### Brief:
Repeat exactly the lines from the one containing "density: 3.13 g/cm³" through the last line of the records below, both included, and nothing else.

Items listed in a dataset:
## KCaSb (potassium calcium antimonide) (F-43m)
r²SCAN results
density: 3.13 g/cm³
energy above competing phases: 313 meV/atom
cohesive energy: 2.51 eV/atom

First-principles data

| formula | symmetry | system | functional | result |
|---|---|---|---|---|
| MnNi₂ intermetallic | I4₁/amd, #141 | (001) facet, 21.5 Å film | HSE06 | D(E) averaged from about 0.2 eV below to about 0.2 eV above E_F 0.251 states/eV per atom; spin polarization ratio near the Fermi energy -20.61 %; largest atomic spin magnetic moment 4.130 Bohr magnetons |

### Your solution:
density: 3.13 g/cm³
energy above competing phases: 313 meV/atom
cohesive energy: 2.51 eV/atom

First-principles data

| formula | symmetry | system | functional | result |
|---|---|---|---|---|
| MnNi₂ intermetallic | I4₁/amd, #141 | (001) facet, 21.5 Å film | HSE06 | D(E) averaged from about 0.2 eV below to about 0.2 eV above E_F 0.251 states/eV per atom; spin polarization ratio near the Fermi energy -20.61 %; largest atomic spin magnetic moment 4.130 Bohr magnetons |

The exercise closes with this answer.